Your task:
Once the line containing "When BBiIrO₅ (space" is found in the entries below, restate it and each following line word for word, stopping after the line containing "junction between GaAs1−xPx".

Exercise data:

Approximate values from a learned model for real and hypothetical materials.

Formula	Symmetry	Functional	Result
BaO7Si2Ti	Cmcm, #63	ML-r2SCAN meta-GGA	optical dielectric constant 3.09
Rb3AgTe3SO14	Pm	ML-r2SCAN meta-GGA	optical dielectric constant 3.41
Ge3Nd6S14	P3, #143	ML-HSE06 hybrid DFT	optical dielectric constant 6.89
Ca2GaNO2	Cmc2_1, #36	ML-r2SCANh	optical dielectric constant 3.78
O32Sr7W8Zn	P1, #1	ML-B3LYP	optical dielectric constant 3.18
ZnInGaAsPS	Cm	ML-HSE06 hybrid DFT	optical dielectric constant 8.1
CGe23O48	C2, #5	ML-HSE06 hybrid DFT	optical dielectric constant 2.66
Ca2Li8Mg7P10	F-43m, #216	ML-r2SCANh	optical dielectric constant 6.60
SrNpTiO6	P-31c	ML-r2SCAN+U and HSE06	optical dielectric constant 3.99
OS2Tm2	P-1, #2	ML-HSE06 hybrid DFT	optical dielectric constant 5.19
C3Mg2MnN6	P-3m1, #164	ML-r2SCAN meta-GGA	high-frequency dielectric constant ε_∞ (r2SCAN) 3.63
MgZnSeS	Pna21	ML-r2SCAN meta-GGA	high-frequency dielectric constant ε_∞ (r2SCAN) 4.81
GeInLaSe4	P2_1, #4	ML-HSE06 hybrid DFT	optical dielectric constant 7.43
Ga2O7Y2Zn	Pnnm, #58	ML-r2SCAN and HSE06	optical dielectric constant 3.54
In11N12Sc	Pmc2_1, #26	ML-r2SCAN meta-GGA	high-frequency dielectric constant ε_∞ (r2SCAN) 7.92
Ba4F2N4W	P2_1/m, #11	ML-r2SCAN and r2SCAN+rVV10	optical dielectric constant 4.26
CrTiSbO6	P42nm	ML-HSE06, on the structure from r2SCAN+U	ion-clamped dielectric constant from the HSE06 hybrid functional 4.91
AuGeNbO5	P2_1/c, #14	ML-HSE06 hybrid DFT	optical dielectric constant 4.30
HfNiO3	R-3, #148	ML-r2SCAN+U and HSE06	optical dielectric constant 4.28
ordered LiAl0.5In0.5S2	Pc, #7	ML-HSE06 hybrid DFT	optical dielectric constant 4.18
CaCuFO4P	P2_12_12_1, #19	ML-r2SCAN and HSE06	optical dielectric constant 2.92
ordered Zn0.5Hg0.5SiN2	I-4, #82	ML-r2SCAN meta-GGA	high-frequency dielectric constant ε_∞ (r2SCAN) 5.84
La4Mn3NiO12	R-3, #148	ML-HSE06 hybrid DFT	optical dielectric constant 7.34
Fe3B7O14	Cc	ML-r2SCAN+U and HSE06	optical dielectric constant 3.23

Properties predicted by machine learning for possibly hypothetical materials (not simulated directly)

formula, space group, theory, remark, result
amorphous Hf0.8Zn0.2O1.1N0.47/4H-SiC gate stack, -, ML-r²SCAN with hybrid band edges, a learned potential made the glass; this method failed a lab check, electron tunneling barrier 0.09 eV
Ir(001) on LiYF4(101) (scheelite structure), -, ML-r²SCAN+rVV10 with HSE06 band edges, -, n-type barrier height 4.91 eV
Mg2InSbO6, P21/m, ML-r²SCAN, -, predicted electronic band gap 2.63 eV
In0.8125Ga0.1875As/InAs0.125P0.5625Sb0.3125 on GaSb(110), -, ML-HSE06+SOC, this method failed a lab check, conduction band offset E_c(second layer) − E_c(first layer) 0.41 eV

...

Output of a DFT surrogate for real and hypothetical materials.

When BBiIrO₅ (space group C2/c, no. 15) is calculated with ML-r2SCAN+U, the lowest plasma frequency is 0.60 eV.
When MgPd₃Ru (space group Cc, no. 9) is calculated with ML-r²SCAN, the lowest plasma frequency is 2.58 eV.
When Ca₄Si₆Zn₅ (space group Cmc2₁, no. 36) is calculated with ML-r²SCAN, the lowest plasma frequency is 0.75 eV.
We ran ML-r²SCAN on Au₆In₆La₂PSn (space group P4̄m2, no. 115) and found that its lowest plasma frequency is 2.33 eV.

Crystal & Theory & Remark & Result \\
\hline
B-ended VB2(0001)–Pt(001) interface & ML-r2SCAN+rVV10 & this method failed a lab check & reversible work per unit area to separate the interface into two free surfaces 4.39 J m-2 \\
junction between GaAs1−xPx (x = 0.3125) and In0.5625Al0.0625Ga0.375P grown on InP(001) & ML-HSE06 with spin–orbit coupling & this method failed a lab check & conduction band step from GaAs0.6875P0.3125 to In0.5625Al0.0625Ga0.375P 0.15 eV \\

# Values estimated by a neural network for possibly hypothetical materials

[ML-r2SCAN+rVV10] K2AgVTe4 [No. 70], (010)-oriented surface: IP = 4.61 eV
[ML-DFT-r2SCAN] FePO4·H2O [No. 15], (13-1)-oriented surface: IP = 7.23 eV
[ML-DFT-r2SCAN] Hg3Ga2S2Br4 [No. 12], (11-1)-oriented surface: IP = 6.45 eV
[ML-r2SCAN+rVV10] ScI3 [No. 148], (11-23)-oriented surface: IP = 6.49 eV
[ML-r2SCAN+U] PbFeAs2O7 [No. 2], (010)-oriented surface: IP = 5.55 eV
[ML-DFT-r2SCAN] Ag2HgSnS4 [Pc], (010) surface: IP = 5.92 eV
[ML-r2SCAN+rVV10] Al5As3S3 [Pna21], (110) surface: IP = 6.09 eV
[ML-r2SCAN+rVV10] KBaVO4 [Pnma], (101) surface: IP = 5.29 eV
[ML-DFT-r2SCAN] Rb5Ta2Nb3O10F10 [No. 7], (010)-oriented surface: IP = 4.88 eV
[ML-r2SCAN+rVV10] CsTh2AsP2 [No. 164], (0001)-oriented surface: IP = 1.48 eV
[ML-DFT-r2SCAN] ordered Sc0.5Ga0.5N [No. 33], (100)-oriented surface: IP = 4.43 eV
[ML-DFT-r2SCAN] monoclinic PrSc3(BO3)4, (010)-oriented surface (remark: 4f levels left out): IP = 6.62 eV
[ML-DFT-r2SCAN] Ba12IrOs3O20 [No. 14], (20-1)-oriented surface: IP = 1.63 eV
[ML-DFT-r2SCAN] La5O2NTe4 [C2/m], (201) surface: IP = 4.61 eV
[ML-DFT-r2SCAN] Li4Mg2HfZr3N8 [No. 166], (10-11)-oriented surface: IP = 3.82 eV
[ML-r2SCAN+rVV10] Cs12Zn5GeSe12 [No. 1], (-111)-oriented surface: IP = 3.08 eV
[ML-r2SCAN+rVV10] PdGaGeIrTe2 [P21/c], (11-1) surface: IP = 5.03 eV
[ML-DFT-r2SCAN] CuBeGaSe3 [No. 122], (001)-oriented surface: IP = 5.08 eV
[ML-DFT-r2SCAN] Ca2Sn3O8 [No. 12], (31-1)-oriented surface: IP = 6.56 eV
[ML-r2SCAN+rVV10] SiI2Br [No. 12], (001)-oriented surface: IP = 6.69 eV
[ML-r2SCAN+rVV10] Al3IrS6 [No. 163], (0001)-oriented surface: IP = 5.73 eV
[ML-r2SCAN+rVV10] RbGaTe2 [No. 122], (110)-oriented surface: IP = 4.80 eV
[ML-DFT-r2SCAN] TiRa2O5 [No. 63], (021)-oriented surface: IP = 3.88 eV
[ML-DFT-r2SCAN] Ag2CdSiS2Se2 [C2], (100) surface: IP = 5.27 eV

Response to this task:
When BBiIrO₅ (space group C2/c, no. 15) is calculated with ML-r2SCAN+U, the lowest plasma frequency is 0.60 eV.
When MgPd₃Ru (space group Cc, no. 9) is calculated with ML-r²SCAN, the lowest plasma frequency is 2.58 eV.
When Ca₄Si₆Zn₅ (space group Cmc2₁, no. 36) is calculated with ML-r²SCAN, the lowest plasma frequency is 0.75 eV.
We ran ML-r²SCAN on Au₆In₆La₂PSn (space group P4̄m2, no. 115) and found that its lowest plasma frequency is 2.33 eV.

Crystal & Theory & Remark & Result \\
\hline
B-ended VB2(0001)–Pt(001) interface & ML-r2SCAN+rVV10 & this method failed a lab check & reversible work per unit area to separate the interface into two free surfaces 4.39 J m-2 \\
junction between GaAs1−xPx (x = 0.3125) and In0.5625Al0.0625Ga0.375P grown on InP(001) & ML-HSE06 with spin–orbit coupling & this method failed a lab check & conduction band step from GaAs0.6875P0.3125 to In0.5625Al0.0625Ga0.375P 0.15 eV \\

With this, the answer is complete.